▸ **EXERCISE OBJECTIVE**
In the records below, some lines contain the word "Unless". Copy each of them.

▸ **WORKING DATA**
···

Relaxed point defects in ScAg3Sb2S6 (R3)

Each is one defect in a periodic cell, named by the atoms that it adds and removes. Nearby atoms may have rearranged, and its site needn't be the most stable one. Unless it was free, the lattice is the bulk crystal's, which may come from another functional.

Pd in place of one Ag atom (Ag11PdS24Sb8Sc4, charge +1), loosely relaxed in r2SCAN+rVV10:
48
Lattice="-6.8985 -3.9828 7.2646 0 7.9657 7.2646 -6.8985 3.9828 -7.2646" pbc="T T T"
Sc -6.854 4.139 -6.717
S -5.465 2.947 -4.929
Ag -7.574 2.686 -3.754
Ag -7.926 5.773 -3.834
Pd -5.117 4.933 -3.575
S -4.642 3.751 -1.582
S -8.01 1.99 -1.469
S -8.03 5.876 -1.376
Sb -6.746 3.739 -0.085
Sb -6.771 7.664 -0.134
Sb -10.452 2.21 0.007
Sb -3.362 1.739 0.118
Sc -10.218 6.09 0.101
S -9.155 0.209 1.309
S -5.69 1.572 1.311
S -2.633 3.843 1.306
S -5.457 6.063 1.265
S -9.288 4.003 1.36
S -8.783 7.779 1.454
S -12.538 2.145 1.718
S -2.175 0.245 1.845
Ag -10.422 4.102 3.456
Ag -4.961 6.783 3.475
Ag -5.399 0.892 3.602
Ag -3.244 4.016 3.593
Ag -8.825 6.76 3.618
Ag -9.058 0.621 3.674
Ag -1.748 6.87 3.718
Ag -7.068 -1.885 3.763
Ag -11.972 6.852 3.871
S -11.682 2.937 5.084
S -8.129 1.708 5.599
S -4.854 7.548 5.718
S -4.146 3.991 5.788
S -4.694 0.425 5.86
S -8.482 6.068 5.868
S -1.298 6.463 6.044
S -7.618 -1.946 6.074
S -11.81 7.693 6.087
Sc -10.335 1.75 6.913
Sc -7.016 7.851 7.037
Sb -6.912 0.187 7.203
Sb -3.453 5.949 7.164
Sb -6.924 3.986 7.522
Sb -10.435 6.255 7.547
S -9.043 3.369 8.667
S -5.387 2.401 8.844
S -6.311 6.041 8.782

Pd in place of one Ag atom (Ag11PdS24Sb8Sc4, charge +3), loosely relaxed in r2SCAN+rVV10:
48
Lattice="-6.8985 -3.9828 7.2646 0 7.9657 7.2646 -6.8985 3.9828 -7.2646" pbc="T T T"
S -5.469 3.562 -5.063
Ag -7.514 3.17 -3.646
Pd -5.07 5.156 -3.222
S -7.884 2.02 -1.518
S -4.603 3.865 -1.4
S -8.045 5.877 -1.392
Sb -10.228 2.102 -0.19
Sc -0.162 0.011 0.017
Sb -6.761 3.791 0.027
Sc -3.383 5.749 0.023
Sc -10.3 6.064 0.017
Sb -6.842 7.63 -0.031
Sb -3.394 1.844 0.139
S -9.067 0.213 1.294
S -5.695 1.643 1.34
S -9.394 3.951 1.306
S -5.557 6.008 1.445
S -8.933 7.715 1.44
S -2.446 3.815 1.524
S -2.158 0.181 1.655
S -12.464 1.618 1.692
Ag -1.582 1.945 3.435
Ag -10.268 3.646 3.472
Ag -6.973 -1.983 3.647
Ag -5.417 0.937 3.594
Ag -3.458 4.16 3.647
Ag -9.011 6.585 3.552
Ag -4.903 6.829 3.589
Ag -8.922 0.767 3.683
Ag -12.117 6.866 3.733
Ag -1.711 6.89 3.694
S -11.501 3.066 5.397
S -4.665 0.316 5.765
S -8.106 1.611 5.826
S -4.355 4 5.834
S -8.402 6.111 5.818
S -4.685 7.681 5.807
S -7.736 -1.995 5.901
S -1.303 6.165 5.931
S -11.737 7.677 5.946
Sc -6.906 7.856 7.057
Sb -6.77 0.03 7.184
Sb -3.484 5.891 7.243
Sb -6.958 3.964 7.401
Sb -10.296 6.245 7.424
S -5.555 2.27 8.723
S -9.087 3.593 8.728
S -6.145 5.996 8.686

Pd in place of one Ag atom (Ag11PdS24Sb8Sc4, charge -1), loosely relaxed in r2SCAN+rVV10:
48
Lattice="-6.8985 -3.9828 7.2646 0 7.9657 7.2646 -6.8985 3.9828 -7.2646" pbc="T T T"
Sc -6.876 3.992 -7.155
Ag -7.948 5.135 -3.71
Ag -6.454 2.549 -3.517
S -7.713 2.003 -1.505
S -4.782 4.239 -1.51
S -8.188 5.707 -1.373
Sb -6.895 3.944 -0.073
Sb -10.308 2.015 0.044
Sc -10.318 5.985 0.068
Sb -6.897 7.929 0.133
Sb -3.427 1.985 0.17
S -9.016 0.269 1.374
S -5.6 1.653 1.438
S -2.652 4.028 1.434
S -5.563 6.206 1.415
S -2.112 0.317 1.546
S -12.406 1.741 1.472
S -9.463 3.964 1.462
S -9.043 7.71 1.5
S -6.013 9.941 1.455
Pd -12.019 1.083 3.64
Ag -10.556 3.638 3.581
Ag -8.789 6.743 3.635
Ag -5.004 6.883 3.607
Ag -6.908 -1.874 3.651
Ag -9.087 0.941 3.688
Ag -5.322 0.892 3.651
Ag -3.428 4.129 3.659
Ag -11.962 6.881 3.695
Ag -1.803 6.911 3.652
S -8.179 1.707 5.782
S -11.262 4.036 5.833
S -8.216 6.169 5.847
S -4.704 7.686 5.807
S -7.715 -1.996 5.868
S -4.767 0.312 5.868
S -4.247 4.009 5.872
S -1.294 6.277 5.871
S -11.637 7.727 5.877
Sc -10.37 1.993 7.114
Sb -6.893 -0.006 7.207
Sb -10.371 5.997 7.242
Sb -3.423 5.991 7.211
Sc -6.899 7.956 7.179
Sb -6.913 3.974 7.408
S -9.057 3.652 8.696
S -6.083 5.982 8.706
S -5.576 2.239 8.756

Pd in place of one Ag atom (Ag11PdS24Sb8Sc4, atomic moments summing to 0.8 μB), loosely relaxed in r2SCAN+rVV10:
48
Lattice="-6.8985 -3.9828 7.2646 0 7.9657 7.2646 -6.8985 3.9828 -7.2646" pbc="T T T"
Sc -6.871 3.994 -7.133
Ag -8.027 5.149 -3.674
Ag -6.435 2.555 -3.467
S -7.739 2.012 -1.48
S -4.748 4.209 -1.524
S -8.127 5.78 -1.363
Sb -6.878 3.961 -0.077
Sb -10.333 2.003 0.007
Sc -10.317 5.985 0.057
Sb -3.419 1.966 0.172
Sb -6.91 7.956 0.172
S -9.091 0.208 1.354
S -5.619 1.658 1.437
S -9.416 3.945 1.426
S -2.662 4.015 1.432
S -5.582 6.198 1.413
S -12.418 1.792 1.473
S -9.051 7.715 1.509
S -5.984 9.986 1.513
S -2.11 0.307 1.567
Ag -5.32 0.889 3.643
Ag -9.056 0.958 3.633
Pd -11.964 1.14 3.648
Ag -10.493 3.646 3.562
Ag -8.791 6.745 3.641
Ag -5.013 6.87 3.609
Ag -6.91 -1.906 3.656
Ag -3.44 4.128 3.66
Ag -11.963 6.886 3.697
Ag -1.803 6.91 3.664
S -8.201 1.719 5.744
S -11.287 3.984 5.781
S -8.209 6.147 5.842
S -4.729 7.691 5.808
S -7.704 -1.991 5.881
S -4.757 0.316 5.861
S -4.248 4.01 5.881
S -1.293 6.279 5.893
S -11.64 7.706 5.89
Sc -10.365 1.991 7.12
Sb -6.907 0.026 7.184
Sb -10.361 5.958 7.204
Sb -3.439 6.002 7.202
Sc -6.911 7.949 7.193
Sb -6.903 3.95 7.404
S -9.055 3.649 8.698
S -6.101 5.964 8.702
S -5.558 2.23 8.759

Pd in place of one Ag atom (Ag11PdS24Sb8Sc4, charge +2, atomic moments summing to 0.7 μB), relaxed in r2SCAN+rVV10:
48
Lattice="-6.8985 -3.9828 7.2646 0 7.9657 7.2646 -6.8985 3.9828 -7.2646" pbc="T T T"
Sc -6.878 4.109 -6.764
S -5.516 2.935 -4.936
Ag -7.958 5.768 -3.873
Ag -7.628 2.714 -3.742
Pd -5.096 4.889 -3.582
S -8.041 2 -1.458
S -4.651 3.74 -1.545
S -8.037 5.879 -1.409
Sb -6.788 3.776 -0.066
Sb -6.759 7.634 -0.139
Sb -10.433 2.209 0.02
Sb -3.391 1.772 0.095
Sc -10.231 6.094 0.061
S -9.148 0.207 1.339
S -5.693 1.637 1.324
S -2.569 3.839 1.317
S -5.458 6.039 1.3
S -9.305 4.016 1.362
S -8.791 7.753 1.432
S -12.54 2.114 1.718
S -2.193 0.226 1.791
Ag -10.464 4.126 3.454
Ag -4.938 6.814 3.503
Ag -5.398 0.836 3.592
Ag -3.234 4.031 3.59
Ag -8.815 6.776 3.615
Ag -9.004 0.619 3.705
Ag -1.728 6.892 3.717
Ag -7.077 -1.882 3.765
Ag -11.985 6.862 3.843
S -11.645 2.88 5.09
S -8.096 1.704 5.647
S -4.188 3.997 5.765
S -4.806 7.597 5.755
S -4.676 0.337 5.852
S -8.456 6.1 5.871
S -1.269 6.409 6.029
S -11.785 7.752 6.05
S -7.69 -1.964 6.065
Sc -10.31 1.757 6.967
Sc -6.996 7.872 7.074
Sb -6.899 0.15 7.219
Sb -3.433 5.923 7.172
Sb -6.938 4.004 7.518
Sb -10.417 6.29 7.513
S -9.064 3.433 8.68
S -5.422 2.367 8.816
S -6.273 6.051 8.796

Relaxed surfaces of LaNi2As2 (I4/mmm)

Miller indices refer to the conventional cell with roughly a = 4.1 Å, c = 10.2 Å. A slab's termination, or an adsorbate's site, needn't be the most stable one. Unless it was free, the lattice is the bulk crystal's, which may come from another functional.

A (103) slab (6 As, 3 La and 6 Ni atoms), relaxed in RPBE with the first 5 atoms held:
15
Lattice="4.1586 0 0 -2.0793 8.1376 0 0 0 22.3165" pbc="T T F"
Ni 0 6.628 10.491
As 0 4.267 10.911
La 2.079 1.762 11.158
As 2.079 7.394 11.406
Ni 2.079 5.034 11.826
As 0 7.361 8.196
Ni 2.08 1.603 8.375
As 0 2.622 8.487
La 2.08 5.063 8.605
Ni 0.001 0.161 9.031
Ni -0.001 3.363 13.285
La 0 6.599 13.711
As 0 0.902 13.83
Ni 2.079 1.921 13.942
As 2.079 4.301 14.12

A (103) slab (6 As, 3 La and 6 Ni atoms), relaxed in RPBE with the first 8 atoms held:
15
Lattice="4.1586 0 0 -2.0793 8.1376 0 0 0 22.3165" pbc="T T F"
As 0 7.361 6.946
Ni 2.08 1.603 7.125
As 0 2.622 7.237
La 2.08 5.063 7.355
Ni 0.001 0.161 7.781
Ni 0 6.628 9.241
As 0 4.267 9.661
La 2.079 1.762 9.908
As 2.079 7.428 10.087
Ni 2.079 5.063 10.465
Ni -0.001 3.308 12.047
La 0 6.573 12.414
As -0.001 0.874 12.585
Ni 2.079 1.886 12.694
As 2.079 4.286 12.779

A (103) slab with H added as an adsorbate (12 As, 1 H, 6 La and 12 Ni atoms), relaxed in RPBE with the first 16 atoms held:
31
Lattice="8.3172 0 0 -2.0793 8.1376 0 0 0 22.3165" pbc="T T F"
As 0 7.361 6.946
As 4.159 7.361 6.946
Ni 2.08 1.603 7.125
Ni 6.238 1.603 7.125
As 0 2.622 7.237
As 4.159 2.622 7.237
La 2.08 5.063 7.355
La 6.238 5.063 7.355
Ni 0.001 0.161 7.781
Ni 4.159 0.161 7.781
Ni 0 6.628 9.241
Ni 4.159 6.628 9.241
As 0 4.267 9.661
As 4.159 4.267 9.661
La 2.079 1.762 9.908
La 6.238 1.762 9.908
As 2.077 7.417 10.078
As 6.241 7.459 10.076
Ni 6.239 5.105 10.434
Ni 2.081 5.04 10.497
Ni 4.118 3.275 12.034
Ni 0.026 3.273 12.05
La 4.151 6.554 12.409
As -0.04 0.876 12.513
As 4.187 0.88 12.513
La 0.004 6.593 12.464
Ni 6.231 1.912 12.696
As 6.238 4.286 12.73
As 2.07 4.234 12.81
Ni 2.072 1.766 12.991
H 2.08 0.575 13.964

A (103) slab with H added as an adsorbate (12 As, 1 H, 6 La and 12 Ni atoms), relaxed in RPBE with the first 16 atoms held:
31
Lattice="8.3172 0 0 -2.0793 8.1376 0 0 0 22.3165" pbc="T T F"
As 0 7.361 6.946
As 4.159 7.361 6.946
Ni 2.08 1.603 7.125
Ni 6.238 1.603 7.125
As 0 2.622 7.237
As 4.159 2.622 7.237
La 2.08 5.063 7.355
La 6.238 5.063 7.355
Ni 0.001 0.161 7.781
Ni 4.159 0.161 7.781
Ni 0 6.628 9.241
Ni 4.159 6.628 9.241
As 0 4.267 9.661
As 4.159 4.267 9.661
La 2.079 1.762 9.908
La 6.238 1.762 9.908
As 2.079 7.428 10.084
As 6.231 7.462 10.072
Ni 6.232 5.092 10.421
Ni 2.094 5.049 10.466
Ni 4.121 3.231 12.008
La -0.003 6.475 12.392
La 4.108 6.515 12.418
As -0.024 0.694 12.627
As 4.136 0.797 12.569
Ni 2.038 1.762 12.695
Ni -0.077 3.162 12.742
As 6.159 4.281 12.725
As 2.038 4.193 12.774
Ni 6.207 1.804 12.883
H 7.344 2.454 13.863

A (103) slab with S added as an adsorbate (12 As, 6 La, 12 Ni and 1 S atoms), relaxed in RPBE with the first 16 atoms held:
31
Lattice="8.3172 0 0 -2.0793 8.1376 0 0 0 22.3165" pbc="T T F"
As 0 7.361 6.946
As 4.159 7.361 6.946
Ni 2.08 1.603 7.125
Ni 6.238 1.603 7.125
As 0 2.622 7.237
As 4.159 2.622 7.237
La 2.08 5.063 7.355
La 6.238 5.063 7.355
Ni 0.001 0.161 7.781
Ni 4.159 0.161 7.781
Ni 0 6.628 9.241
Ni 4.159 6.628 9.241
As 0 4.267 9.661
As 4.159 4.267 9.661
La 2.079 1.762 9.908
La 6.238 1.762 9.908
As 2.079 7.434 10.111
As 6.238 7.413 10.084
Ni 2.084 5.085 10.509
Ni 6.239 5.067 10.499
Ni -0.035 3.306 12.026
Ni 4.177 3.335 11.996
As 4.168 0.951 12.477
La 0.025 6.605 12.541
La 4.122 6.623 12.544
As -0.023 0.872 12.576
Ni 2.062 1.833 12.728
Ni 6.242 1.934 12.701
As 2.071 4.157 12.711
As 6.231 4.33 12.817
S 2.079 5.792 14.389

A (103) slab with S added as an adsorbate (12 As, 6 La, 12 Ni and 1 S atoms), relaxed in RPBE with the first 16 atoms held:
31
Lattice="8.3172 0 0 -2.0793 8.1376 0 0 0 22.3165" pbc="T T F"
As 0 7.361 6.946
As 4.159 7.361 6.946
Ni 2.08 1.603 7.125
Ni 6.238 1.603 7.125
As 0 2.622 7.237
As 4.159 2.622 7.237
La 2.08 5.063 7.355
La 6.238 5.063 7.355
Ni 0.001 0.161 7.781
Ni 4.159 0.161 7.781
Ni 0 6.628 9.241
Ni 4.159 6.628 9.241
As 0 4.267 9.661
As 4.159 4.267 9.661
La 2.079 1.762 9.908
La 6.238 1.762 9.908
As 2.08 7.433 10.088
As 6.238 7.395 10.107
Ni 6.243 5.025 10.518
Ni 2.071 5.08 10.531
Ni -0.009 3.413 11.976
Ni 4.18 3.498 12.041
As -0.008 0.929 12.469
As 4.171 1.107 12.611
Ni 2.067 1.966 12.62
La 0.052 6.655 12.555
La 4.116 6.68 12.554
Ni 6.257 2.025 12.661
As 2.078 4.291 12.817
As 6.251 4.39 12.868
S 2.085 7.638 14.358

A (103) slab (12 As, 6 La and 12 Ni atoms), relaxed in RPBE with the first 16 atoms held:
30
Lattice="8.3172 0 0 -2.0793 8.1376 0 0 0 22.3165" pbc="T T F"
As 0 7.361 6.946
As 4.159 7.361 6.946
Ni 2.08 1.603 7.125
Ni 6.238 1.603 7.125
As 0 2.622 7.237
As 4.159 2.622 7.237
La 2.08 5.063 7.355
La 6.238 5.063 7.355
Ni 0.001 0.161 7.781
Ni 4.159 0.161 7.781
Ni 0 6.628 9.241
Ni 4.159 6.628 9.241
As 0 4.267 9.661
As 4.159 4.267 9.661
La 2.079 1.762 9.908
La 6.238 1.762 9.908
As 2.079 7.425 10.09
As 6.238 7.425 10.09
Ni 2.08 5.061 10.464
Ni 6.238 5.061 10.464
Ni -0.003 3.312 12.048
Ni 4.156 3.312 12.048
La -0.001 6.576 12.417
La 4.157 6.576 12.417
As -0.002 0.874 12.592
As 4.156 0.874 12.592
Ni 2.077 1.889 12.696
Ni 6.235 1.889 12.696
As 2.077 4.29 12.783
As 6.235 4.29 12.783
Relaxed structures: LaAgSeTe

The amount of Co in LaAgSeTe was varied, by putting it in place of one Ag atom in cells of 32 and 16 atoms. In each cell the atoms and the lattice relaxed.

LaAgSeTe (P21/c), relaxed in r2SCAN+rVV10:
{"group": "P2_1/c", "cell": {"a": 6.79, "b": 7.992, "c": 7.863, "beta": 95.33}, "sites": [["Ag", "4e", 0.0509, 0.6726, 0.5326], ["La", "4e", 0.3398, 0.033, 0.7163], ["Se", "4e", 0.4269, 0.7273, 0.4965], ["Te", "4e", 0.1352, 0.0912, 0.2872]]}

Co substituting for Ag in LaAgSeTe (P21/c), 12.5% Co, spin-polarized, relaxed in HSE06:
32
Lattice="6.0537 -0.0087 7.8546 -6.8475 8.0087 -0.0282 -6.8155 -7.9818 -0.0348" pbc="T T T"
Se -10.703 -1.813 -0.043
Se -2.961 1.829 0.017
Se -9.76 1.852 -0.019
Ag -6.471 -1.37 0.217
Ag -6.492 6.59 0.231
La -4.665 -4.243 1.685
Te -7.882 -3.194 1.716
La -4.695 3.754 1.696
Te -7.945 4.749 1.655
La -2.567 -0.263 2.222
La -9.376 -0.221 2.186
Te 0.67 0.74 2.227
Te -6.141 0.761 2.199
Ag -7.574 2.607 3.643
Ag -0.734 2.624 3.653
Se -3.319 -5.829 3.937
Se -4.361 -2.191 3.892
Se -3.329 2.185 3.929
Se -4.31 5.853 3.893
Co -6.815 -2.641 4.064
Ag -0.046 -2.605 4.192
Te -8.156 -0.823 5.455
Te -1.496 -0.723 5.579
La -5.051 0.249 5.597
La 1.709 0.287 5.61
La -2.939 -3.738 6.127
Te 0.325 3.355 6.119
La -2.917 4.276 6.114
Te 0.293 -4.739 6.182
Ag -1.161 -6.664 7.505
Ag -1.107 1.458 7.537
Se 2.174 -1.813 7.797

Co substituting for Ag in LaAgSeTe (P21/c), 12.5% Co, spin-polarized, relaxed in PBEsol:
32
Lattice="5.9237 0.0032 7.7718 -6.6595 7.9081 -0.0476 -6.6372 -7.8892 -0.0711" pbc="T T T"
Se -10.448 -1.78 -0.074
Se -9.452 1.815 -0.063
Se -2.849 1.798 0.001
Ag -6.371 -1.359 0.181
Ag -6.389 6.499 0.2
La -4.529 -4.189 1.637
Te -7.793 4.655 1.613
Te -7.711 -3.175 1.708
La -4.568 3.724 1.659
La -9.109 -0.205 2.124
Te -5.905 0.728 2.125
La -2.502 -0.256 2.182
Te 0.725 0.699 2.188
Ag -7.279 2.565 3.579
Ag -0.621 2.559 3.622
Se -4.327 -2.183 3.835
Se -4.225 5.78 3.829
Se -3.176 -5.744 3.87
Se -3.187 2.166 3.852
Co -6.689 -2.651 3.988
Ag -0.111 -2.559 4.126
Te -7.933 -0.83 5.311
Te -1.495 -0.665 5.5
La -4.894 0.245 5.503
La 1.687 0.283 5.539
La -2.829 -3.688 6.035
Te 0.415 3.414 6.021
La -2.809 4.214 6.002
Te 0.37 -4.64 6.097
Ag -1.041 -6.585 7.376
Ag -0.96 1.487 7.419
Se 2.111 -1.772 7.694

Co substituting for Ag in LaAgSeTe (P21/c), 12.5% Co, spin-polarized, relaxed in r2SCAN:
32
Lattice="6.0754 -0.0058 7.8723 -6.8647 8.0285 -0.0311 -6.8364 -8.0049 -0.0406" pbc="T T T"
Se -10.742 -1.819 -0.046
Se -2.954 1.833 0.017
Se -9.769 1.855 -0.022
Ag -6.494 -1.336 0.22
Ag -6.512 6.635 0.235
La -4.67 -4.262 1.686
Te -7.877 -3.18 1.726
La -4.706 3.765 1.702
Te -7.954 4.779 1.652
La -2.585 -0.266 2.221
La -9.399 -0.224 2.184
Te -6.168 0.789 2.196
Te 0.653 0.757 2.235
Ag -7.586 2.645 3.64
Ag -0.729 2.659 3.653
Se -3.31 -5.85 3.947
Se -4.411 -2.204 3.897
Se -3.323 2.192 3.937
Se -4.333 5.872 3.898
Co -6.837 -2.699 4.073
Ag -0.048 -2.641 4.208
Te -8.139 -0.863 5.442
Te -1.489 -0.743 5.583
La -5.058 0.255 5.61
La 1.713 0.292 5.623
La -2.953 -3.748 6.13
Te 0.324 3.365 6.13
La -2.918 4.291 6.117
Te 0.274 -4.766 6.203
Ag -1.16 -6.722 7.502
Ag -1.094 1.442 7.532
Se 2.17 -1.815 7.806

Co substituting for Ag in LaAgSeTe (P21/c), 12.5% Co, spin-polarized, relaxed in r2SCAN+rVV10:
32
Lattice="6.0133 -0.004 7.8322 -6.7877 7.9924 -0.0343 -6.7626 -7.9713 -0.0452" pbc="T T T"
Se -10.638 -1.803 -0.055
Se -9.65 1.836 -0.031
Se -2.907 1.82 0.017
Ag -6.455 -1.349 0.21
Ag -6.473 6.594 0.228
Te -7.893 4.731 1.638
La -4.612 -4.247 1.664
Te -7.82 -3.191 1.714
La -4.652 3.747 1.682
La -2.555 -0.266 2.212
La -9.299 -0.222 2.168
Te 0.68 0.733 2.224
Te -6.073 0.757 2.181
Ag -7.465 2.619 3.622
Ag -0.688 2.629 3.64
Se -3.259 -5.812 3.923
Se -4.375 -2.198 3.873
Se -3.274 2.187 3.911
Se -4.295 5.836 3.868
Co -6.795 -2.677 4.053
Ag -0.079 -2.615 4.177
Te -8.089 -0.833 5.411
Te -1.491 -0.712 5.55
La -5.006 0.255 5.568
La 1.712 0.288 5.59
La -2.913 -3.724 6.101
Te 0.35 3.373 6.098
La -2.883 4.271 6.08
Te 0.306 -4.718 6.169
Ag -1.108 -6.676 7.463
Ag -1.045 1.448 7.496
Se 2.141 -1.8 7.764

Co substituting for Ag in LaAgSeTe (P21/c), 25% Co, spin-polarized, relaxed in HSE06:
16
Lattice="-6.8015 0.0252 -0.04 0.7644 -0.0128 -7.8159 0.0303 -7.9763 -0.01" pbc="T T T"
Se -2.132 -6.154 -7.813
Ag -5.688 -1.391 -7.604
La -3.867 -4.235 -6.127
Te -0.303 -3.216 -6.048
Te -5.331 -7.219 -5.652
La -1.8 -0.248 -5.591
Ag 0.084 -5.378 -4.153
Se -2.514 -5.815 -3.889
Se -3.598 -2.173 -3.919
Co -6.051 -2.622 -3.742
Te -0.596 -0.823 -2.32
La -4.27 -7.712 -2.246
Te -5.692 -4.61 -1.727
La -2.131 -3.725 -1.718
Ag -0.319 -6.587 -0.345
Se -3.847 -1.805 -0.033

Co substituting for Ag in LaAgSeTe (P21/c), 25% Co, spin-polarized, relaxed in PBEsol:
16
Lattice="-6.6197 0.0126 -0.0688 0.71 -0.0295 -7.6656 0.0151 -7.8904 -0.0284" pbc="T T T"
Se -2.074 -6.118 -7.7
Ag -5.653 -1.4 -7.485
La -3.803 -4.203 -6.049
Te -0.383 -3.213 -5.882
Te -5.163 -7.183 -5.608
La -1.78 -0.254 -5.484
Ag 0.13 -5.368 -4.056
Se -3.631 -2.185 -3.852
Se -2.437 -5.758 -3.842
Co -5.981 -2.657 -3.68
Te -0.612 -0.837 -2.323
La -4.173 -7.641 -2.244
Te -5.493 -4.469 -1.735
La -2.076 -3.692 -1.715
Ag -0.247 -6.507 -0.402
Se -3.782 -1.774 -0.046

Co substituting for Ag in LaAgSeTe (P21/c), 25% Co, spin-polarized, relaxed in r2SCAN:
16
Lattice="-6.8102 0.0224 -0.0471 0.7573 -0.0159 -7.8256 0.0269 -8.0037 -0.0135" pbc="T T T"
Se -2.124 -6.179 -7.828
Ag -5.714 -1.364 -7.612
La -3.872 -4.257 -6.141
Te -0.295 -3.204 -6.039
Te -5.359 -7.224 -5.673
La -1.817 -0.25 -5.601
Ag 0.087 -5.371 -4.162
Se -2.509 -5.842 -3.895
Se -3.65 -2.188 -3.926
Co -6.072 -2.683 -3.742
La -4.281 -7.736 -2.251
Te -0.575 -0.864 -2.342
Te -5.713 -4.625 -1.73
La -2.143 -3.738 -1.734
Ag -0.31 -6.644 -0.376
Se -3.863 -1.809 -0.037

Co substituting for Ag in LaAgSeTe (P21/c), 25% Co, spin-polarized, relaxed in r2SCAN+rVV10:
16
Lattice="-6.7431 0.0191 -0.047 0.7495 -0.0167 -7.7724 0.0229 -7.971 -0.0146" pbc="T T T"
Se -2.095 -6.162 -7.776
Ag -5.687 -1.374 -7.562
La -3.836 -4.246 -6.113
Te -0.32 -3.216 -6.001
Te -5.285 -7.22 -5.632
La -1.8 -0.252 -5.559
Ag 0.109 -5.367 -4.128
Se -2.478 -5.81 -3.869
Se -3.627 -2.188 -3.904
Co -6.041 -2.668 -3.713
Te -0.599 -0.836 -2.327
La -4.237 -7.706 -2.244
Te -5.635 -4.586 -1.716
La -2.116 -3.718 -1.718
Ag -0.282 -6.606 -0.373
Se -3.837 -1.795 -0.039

···

▸ **OUTPUT BELOW**
Each is one defect in a periodic cell, named by the atoms that it adds and removes. Nearby atoms may have rearranged, and its site needn't be the most stable one. Unless it was free, the lattice is the bulk crystal's, which may come from another functional.
Miller indices refer to the conventional cell with roughly a = 4.1 Å, c = 10.2 Å. A slab's termination, or an adsorbate's site, needn't be the most stable one. Unless it was free, the lattice is the bulk crystal's, which may come from another functional.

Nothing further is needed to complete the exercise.